■ **Assigned task**
List each line of the data that holds the string "refractive", please.
====== Data block ======
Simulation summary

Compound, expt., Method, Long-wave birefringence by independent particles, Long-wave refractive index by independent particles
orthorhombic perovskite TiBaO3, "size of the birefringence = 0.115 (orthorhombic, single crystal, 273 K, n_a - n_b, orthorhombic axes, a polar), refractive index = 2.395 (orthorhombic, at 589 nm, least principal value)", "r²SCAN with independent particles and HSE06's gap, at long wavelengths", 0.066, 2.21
======
■ **Your solution**
Compound, expt., Method, Long-wave birefringence by independent particles, Long-wave refractive index by independent particles
orthorhombic perovskite TiBaO3, "size of the birefringence = 0.115 (orthorhombic, single crystal, 273 K, n_a - n_b, orthorhombic axes, a polar), refractive index = 2.395 (orthorhombic, at 589 nm, least principal value)", "r²SCAN with independent particles and HSE06's gap, at long wavelengths", 0.066, 2.21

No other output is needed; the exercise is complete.